◆ **Assignment**
Copy each line below containing "meta".

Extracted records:
--- START ---
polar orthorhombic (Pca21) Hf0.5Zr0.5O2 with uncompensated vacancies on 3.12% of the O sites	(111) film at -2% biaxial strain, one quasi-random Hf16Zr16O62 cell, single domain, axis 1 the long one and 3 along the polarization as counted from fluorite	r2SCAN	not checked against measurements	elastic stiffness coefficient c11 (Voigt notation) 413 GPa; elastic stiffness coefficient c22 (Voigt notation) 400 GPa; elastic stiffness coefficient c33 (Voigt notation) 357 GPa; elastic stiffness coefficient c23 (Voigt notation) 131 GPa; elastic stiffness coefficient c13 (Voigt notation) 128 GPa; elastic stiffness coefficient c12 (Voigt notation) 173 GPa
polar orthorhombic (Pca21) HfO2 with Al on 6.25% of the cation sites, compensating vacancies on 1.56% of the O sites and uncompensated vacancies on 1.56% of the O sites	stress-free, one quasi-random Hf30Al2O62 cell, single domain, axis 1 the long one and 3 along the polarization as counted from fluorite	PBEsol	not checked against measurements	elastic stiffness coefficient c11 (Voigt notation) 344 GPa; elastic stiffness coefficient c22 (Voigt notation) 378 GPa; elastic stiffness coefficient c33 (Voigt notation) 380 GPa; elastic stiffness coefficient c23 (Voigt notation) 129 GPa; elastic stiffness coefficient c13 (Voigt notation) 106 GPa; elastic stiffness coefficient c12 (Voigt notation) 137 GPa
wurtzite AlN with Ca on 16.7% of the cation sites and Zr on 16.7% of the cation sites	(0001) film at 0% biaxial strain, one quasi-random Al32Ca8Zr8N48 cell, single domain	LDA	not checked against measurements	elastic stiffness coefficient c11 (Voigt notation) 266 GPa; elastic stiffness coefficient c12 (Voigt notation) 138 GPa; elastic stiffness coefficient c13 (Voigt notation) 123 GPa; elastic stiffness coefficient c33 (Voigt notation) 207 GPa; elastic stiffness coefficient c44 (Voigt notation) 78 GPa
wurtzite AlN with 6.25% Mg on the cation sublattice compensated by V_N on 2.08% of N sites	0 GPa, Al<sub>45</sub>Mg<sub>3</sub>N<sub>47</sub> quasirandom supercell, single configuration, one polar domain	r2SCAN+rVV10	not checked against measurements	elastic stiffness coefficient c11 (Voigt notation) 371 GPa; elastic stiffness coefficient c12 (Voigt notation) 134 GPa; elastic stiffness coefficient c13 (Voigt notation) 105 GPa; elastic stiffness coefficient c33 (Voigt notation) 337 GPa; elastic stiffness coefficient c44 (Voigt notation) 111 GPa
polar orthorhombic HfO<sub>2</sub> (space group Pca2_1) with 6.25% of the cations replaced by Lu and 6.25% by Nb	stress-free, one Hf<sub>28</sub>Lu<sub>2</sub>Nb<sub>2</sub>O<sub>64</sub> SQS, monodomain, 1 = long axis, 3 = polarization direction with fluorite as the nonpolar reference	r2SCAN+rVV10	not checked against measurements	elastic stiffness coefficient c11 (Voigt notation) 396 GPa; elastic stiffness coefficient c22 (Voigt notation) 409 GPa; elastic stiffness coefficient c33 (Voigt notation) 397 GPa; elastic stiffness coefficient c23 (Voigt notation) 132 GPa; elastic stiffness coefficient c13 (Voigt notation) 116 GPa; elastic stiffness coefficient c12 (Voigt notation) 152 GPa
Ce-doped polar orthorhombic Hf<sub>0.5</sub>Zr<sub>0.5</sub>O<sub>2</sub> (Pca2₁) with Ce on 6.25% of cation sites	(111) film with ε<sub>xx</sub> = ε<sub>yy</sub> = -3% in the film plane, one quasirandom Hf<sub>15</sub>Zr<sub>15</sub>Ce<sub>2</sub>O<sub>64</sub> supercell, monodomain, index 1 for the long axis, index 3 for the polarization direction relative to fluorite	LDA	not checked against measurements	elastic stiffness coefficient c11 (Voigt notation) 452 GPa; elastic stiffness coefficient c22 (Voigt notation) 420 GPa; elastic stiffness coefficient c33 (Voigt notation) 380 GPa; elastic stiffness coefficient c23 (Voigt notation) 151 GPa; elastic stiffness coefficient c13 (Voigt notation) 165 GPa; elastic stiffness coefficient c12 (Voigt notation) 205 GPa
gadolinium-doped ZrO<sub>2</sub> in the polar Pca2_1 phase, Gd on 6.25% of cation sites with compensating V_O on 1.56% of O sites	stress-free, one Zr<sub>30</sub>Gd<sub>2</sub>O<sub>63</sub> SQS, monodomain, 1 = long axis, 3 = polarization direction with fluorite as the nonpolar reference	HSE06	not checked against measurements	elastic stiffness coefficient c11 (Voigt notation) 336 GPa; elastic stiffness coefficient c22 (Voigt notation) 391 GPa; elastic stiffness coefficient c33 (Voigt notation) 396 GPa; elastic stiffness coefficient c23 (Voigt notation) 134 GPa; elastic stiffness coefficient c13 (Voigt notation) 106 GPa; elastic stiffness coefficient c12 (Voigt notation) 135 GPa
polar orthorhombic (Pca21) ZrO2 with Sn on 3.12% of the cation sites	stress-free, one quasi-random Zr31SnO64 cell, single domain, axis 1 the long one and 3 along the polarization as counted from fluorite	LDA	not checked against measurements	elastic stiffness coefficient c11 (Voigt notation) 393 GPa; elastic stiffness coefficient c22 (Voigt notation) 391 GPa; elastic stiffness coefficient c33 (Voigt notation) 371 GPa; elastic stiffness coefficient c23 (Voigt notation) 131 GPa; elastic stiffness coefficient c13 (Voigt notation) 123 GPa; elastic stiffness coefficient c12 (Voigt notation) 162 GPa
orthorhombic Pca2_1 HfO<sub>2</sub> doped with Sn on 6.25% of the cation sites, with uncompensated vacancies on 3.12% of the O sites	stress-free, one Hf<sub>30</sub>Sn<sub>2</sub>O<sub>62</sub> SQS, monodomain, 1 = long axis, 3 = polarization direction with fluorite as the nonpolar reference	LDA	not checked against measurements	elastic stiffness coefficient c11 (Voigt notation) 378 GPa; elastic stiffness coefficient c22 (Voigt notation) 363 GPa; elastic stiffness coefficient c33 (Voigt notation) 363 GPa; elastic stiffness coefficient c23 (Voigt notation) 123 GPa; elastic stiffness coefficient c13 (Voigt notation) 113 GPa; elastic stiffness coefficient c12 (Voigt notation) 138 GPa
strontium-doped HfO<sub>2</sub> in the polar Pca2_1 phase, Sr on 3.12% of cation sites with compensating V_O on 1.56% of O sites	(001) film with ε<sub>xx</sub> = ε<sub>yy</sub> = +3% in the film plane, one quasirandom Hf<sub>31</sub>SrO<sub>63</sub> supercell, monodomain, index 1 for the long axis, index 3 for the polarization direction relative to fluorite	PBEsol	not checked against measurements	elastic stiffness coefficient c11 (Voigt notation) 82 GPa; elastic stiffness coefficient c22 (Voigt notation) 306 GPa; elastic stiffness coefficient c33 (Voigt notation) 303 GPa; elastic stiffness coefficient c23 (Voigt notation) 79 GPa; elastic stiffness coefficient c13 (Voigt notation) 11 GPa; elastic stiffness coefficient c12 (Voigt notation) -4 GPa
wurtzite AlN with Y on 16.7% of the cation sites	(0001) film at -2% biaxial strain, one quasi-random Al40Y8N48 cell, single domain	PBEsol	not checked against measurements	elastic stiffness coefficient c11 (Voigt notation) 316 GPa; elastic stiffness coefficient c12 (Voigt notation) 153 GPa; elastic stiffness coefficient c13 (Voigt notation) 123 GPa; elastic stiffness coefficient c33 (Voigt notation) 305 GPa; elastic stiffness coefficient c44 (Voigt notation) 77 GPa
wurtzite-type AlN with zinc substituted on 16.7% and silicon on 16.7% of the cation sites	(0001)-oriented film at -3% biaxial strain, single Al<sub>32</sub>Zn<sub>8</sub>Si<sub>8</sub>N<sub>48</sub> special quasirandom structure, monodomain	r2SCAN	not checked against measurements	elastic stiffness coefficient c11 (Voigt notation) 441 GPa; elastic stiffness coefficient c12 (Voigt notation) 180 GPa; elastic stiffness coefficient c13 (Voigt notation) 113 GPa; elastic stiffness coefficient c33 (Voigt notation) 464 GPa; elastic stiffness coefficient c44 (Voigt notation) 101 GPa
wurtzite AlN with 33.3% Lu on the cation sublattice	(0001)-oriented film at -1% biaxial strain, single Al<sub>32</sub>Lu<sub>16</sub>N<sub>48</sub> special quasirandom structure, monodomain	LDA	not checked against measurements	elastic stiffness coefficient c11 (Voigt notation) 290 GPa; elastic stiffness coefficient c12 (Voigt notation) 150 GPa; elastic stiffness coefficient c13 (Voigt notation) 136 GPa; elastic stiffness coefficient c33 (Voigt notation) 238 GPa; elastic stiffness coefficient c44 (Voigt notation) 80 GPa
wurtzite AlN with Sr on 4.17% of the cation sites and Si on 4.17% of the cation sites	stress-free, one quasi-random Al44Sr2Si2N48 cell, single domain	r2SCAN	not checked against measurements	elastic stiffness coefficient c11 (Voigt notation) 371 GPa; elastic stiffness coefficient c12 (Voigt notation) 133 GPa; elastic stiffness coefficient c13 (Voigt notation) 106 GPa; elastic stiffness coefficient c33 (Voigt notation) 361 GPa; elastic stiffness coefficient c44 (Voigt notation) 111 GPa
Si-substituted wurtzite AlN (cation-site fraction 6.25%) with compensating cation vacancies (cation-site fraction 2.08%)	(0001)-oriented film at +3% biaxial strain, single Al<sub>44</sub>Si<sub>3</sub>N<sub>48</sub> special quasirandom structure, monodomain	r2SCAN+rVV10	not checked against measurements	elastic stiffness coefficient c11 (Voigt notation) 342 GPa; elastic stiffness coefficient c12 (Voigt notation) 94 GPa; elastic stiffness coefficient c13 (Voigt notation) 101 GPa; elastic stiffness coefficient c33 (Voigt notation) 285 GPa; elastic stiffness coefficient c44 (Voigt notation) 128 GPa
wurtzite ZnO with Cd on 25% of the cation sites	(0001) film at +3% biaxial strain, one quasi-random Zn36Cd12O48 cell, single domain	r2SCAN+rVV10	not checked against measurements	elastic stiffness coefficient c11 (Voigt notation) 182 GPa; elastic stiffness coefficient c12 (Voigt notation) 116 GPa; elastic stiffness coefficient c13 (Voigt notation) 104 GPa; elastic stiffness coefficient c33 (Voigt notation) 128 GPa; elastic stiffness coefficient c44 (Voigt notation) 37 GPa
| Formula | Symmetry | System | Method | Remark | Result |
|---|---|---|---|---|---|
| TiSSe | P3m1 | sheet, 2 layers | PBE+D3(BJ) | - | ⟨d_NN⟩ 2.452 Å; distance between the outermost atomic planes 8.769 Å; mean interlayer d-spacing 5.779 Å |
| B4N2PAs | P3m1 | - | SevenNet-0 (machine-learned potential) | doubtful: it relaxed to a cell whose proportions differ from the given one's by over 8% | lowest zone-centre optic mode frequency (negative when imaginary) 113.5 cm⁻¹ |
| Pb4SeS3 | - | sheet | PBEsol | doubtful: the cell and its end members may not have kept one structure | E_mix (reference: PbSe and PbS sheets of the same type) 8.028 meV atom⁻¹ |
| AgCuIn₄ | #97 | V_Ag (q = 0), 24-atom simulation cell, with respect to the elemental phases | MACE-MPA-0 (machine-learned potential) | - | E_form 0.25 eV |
--- END ---
--- START ---
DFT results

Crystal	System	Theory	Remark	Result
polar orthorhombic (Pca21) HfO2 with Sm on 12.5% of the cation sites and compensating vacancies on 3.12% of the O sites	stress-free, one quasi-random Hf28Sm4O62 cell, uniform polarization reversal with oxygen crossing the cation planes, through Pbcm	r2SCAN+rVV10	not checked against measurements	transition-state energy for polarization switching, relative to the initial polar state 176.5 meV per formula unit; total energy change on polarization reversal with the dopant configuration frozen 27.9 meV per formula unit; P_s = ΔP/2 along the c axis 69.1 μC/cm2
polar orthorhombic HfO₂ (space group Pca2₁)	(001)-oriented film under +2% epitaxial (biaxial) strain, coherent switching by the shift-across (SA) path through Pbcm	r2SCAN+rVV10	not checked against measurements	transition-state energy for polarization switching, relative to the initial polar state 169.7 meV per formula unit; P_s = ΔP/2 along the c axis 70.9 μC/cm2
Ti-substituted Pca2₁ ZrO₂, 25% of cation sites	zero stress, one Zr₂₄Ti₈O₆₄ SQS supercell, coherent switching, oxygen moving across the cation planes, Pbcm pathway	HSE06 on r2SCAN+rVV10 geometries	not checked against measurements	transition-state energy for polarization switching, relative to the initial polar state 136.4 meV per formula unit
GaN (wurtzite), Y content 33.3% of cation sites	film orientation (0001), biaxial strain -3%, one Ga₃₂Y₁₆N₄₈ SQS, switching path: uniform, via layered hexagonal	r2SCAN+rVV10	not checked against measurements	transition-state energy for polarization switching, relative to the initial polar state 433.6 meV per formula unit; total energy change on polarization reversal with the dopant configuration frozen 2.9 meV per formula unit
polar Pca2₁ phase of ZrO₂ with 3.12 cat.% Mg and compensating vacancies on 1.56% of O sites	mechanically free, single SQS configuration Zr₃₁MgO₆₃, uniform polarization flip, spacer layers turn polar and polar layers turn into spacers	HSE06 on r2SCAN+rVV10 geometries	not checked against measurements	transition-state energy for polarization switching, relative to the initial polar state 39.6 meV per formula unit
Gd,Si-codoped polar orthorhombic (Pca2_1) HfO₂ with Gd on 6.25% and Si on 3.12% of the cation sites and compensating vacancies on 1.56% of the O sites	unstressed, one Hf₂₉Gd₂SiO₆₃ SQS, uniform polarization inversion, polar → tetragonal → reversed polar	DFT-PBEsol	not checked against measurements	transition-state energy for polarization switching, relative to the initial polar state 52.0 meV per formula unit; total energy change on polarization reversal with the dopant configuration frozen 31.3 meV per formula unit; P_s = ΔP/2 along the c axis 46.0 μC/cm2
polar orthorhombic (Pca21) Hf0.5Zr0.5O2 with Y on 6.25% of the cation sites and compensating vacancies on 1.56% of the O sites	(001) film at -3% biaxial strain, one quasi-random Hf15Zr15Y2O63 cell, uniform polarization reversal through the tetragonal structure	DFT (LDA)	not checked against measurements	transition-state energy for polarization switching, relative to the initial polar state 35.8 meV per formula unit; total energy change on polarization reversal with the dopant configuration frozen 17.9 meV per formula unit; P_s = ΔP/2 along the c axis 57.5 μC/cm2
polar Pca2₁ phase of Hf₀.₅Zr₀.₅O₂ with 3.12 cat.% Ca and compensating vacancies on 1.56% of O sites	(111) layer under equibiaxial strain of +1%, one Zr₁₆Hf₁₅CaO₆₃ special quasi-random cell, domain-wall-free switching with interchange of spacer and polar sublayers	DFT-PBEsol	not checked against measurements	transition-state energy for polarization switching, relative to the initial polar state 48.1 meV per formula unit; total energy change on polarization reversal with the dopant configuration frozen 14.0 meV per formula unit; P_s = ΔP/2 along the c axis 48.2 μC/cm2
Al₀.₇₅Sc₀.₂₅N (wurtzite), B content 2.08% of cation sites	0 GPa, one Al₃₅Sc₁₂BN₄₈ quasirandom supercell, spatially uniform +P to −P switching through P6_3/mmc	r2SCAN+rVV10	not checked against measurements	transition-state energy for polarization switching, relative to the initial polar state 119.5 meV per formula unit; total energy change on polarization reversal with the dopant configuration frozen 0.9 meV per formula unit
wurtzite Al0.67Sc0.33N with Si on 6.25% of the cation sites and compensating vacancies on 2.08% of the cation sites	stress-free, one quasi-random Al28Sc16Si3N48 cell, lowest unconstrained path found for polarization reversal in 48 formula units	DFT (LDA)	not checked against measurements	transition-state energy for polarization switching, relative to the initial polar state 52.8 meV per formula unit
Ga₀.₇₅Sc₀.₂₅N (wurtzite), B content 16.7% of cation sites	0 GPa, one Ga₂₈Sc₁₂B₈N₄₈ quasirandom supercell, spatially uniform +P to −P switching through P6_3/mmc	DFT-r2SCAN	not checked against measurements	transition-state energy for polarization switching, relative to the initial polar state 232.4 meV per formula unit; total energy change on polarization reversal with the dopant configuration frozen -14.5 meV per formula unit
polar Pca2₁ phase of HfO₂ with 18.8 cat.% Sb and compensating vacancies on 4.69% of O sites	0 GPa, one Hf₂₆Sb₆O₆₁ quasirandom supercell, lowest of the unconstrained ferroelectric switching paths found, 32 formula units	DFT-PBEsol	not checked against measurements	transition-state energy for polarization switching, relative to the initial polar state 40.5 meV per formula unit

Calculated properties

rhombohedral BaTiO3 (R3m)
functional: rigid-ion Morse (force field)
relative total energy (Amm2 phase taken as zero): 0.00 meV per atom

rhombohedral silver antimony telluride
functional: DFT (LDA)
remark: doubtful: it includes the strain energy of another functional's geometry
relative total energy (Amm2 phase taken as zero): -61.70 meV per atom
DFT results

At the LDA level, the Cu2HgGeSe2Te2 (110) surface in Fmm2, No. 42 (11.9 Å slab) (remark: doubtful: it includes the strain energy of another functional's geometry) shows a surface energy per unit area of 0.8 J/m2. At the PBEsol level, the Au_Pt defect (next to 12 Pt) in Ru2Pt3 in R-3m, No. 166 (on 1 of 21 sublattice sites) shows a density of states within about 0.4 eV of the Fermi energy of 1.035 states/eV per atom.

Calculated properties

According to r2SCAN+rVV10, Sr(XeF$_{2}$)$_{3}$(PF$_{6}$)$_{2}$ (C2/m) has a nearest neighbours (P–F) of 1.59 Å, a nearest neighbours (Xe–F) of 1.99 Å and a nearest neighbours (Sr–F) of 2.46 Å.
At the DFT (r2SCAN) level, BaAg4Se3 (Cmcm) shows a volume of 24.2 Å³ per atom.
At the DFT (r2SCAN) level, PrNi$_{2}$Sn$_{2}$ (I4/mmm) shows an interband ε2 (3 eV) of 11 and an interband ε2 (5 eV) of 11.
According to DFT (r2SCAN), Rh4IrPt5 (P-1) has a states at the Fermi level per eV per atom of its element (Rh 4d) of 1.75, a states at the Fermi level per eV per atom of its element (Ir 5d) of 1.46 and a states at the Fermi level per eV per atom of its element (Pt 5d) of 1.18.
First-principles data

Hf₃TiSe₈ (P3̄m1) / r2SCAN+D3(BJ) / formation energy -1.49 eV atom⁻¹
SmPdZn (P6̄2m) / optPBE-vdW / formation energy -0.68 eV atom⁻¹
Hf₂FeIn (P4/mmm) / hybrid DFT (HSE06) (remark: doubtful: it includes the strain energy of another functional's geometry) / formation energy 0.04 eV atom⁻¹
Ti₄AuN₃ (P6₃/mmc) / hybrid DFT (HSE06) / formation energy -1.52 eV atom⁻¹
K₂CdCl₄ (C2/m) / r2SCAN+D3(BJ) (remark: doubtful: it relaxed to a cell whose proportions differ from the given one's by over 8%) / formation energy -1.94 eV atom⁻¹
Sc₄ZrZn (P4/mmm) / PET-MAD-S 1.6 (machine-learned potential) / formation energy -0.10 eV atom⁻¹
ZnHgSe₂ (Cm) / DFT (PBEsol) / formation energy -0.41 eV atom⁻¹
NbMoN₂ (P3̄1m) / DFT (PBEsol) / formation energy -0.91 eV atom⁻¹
--- END ---
--- START ---
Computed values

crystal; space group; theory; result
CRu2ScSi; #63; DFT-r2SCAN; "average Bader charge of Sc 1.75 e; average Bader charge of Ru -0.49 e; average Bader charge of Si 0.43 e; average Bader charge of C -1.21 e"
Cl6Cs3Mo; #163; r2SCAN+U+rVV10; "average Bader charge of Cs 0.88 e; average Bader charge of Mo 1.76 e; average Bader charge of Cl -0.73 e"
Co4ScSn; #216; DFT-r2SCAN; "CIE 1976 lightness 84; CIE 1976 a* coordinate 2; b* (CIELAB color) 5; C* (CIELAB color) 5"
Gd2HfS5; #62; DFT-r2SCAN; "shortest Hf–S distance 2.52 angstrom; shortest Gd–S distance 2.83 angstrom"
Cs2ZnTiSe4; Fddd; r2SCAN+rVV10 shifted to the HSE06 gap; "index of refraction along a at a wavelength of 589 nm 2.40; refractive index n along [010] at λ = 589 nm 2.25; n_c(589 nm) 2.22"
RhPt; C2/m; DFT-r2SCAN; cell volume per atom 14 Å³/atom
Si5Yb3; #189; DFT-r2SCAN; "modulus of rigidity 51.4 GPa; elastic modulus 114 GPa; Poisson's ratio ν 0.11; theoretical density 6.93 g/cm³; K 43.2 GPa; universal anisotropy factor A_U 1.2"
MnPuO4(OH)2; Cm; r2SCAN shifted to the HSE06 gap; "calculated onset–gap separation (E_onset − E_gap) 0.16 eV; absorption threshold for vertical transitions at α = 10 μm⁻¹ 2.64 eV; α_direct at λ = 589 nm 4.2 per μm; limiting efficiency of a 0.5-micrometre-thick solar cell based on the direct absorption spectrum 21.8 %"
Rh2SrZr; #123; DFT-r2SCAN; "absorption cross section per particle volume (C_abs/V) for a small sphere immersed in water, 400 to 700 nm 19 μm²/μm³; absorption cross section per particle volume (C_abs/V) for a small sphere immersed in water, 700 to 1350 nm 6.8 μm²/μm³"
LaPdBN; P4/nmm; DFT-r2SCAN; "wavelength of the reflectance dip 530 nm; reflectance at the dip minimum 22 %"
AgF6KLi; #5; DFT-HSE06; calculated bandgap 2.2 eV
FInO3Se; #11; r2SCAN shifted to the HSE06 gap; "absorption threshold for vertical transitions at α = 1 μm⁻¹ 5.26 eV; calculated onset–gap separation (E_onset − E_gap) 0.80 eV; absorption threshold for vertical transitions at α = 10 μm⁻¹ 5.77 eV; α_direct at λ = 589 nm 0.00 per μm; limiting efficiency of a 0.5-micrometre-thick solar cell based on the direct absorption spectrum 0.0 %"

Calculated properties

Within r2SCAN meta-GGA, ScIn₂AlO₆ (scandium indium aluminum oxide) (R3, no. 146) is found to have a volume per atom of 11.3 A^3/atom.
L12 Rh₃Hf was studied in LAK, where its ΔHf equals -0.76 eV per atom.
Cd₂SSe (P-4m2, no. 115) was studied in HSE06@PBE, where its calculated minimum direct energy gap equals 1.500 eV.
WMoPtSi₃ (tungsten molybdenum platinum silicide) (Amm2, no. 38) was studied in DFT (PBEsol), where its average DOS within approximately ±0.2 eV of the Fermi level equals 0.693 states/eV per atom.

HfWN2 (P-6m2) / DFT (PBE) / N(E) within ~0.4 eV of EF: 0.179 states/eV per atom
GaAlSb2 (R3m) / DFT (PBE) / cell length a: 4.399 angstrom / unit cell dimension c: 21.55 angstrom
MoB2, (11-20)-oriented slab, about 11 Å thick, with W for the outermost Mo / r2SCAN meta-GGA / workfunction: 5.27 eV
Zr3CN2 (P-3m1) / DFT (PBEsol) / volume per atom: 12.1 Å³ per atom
--- END ---
◆ **Exercise answer**
Within r2SCAN meta-GGA, ScIn₂AlO₆ (scandium indium aluminum oxide) (R3, no. 146) is found to have a volume per atom of 11.3 A^3/atom.
MoB2, (11-20)-oriented slab, about 11 Å thick, with W for the outermost Mo / r2SCAN meta-GGA / workfunction: 5.27 eV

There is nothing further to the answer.